● What the task requires
Using the records below, give the number of lines where the string "cell" shows up. Add nothing to it.

* * * * * * * * *

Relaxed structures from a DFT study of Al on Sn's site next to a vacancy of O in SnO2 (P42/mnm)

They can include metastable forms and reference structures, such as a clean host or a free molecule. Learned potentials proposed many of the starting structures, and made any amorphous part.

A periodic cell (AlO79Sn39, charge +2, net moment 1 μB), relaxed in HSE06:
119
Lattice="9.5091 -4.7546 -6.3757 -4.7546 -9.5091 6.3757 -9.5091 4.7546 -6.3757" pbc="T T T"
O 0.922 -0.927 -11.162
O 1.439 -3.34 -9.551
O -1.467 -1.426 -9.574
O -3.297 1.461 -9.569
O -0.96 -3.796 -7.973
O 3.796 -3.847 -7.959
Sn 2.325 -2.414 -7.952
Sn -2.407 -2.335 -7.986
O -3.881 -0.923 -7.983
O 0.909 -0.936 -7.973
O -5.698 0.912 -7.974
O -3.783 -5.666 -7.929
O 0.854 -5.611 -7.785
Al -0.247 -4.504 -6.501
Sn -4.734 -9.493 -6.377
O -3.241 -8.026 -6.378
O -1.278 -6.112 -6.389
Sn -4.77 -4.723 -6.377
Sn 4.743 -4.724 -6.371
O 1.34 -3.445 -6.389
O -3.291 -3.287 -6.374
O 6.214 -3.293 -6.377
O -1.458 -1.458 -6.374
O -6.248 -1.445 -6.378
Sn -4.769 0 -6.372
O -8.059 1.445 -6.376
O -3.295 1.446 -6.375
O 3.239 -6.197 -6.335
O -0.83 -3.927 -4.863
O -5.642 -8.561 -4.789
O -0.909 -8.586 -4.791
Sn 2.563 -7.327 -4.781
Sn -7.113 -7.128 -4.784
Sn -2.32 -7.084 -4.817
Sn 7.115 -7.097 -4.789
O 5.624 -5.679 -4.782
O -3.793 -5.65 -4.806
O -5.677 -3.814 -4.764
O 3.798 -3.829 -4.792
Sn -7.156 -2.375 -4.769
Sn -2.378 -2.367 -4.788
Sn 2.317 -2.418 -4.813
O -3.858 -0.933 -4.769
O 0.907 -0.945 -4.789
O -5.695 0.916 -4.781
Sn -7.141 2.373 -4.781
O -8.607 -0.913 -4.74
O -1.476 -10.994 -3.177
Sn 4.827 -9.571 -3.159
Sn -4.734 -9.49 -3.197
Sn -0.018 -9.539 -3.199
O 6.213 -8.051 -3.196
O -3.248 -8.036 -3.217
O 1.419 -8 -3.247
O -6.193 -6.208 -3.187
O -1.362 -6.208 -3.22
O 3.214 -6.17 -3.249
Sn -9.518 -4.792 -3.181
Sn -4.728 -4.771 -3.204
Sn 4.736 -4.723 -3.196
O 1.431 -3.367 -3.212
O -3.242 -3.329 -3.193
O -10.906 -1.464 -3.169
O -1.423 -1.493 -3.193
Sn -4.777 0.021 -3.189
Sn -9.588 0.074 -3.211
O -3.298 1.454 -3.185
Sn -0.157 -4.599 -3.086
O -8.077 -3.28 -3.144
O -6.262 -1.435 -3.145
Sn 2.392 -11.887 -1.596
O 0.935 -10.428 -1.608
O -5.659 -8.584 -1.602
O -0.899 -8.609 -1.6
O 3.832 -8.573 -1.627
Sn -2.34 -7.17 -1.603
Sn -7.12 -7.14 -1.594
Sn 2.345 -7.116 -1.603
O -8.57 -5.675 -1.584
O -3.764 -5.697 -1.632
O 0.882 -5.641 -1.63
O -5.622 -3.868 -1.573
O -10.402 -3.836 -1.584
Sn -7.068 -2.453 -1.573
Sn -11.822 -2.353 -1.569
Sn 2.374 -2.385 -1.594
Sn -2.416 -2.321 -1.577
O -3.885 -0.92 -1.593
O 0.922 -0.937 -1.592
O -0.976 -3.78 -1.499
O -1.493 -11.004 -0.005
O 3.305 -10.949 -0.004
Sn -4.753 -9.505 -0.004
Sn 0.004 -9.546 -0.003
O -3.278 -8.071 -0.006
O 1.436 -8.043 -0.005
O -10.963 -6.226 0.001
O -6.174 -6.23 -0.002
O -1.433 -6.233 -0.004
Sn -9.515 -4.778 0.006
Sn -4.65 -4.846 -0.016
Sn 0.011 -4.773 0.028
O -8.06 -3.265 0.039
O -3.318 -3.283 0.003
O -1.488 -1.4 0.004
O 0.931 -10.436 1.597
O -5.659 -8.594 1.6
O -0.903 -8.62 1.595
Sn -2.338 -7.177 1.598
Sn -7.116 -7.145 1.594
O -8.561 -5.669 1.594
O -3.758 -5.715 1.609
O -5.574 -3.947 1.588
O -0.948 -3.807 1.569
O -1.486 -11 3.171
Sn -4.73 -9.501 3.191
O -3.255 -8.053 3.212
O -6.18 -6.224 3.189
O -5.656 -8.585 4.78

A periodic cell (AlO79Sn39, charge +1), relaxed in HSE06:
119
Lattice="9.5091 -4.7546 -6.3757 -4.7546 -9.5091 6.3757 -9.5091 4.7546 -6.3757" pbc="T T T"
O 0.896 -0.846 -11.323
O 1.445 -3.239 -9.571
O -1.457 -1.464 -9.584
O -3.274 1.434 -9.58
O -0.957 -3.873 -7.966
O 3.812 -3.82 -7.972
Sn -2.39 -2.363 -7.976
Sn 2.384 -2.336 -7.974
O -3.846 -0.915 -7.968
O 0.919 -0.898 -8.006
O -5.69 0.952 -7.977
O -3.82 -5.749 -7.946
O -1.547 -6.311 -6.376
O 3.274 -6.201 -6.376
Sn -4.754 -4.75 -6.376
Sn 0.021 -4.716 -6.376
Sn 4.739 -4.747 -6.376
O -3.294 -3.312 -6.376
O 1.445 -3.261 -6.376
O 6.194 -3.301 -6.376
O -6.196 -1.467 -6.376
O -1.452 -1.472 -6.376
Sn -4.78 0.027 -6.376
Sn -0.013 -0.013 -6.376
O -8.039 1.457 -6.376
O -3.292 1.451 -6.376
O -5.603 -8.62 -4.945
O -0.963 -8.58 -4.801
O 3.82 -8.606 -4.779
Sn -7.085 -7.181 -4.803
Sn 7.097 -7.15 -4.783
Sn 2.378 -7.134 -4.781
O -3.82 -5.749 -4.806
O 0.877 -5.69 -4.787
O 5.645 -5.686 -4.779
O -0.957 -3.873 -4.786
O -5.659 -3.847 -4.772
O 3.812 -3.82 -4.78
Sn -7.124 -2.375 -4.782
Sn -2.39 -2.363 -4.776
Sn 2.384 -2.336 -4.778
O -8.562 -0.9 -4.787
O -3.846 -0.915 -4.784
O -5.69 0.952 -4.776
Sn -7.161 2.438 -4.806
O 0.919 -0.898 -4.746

* * * * * * * * *

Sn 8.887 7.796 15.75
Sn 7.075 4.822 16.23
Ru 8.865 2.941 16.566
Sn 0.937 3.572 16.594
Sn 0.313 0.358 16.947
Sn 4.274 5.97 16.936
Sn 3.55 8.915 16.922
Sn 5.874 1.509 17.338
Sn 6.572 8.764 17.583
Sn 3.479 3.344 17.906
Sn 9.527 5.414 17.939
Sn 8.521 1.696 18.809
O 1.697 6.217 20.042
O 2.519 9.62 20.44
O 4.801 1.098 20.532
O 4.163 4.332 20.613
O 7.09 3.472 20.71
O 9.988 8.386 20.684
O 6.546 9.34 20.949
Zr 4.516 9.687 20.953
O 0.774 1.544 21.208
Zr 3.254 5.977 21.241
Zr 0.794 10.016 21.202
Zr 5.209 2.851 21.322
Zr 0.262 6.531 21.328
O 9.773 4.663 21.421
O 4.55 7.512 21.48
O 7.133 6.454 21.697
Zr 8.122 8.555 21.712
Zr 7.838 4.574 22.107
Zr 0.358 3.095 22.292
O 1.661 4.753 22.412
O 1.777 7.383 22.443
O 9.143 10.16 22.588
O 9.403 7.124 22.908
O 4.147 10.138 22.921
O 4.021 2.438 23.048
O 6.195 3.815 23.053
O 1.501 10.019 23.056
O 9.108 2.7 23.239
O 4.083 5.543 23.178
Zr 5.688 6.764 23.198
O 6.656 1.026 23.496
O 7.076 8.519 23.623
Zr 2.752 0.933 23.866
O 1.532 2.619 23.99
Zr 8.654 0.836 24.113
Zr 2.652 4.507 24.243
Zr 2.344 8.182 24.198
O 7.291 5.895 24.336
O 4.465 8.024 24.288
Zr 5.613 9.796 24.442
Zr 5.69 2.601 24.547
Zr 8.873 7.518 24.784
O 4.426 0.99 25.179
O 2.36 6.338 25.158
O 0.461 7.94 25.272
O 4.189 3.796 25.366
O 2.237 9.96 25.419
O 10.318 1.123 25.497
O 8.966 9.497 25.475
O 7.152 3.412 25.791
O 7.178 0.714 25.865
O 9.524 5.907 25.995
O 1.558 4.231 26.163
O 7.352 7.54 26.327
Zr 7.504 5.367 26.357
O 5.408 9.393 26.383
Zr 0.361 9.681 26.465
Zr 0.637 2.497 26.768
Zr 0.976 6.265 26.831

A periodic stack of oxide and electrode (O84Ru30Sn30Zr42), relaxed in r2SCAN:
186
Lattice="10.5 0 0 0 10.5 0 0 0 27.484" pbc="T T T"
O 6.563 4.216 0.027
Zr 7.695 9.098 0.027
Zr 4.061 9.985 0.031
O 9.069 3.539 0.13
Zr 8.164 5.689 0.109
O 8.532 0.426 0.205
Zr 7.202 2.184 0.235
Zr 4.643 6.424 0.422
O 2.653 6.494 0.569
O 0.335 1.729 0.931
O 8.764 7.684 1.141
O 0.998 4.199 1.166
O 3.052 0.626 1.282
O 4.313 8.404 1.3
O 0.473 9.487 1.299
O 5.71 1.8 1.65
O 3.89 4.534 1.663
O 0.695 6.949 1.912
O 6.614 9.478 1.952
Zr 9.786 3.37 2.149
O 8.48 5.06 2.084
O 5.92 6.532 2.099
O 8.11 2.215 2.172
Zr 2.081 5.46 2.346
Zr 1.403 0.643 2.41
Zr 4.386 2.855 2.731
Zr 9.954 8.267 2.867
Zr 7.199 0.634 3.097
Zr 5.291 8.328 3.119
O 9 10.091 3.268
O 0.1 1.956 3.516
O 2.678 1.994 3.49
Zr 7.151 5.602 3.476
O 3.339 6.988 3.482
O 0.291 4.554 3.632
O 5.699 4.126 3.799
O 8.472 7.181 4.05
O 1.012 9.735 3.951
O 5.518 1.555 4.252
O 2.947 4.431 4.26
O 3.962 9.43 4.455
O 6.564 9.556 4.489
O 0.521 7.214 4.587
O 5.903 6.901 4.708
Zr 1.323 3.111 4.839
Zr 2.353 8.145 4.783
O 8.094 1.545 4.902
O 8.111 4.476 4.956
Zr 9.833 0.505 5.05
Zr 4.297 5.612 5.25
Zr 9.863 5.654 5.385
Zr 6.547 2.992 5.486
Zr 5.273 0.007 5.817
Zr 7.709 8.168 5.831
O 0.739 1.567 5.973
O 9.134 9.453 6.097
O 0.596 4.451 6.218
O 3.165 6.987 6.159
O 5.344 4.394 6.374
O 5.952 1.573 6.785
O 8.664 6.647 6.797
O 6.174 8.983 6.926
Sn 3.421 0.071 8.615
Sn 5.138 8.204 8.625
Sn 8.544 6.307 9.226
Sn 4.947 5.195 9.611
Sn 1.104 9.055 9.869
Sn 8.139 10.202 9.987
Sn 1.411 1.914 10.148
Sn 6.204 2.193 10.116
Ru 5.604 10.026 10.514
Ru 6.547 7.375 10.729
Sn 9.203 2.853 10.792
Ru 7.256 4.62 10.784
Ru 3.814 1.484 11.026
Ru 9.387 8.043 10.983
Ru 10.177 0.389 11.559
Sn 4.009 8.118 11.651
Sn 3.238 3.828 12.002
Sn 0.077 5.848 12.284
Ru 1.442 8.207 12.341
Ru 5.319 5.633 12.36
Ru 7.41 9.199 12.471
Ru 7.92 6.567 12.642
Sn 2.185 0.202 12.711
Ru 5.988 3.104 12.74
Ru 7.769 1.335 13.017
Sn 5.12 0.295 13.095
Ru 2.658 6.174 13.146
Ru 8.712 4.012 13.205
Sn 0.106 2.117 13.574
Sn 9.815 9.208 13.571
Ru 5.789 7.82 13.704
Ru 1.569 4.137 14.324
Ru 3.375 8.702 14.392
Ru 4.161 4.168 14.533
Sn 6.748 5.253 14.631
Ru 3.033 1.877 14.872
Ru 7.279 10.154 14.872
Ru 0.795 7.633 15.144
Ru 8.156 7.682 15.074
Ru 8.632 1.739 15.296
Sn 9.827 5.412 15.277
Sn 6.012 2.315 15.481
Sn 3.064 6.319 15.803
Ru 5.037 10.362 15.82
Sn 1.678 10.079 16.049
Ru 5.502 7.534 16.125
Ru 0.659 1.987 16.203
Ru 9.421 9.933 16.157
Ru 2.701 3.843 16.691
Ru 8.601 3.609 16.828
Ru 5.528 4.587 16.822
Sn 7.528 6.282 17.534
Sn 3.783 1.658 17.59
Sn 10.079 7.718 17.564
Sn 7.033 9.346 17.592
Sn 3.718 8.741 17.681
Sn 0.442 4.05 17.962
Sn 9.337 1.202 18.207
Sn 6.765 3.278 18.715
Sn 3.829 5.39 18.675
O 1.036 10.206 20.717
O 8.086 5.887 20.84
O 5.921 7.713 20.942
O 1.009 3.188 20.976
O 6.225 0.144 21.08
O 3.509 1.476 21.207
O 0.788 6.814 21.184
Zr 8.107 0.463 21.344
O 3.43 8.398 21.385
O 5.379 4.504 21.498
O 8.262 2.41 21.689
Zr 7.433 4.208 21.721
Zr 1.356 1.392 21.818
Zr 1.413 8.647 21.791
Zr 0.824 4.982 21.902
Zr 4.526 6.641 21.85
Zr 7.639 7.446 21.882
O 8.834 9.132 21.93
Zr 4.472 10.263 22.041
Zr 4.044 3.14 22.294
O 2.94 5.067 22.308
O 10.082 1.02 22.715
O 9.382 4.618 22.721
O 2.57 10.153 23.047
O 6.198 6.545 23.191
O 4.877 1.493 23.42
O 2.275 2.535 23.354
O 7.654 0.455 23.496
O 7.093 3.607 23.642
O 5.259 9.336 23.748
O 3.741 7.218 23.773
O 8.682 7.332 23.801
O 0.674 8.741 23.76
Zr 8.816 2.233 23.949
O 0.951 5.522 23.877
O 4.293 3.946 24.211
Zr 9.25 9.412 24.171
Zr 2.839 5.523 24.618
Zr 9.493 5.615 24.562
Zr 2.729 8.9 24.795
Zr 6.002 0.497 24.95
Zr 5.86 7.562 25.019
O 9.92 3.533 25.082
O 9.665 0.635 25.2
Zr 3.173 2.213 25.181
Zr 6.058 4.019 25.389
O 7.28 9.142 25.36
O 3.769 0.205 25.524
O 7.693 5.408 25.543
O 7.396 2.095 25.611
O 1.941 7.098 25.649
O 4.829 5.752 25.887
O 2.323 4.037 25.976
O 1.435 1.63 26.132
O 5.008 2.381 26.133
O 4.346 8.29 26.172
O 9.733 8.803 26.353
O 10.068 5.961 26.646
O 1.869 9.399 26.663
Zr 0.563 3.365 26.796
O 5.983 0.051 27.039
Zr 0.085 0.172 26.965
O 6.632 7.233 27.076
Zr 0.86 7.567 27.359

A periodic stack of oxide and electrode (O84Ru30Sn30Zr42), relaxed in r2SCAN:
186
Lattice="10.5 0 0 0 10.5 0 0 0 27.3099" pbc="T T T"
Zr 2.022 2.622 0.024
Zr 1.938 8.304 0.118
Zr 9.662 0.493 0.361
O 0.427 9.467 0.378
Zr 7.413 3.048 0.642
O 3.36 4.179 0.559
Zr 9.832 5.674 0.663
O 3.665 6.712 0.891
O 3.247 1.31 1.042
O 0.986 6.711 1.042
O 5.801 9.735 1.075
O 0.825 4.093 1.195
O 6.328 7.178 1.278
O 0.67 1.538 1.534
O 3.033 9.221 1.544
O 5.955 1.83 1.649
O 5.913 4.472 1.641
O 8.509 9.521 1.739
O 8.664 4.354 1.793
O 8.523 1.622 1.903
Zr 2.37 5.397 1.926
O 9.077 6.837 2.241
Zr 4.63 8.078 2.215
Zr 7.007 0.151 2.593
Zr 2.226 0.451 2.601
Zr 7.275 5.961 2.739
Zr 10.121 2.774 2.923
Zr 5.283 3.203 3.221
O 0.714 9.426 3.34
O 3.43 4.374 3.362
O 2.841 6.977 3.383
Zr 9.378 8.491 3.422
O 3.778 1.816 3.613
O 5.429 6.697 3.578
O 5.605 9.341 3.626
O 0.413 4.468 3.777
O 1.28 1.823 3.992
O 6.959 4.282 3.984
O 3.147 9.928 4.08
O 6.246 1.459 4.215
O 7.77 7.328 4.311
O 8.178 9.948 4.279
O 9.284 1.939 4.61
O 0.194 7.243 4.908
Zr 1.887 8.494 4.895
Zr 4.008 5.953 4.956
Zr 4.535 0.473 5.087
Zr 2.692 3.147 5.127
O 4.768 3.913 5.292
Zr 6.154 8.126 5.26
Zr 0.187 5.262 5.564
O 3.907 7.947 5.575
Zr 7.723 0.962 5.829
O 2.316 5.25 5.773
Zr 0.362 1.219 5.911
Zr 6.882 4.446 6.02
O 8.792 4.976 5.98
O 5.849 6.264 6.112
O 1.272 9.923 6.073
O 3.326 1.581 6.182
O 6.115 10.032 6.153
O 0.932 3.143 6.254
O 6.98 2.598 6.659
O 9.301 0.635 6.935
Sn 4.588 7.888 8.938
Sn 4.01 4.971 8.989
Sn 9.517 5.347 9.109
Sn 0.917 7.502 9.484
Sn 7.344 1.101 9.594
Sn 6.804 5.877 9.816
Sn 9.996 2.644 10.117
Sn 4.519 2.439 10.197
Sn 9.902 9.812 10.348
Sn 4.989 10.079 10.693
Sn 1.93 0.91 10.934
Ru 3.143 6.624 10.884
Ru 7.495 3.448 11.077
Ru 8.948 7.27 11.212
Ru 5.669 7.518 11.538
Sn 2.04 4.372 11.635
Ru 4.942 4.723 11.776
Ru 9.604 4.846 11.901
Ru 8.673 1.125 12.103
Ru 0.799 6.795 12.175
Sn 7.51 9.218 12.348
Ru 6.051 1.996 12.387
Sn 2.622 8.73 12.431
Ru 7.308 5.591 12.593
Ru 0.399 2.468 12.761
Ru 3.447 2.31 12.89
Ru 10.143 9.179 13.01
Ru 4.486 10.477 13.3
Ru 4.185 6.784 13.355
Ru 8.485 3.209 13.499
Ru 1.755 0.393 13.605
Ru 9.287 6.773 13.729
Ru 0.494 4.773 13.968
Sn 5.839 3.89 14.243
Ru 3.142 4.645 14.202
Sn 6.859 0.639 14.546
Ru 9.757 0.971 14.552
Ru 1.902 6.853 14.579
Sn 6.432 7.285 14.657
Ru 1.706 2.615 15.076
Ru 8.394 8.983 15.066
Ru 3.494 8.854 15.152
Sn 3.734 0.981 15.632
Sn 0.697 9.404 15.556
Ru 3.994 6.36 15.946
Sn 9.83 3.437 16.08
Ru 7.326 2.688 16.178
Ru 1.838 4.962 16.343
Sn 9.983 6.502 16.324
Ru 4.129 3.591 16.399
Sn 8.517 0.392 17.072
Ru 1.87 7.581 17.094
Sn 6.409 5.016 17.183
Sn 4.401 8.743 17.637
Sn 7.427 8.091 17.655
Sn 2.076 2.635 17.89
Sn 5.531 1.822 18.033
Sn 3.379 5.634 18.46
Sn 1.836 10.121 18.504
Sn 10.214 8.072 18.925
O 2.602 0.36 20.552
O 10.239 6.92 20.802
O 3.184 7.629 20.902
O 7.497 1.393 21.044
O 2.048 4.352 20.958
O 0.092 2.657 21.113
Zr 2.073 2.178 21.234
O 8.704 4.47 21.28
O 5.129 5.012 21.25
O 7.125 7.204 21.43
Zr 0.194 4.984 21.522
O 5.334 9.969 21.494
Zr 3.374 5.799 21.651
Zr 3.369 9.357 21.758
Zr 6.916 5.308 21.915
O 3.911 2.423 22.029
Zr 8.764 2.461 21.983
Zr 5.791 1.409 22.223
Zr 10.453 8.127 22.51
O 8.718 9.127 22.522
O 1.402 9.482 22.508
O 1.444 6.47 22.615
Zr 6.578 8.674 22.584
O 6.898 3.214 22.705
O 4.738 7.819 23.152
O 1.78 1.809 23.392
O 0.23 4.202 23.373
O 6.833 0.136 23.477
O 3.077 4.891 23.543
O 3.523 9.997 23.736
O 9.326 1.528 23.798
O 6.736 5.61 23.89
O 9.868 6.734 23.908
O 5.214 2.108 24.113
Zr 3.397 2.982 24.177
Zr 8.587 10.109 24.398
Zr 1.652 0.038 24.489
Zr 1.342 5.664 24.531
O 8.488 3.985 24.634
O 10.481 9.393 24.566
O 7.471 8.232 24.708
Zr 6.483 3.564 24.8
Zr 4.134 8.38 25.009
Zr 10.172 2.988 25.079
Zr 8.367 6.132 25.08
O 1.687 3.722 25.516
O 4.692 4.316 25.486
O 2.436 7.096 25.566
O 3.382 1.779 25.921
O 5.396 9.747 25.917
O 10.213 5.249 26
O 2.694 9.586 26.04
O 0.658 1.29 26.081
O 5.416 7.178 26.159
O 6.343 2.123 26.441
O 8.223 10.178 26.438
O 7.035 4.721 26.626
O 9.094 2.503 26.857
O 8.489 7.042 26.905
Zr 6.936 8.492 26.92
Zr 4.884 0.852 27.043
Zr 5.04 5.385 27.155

* * * * * * * * *

● Solution for this problem
2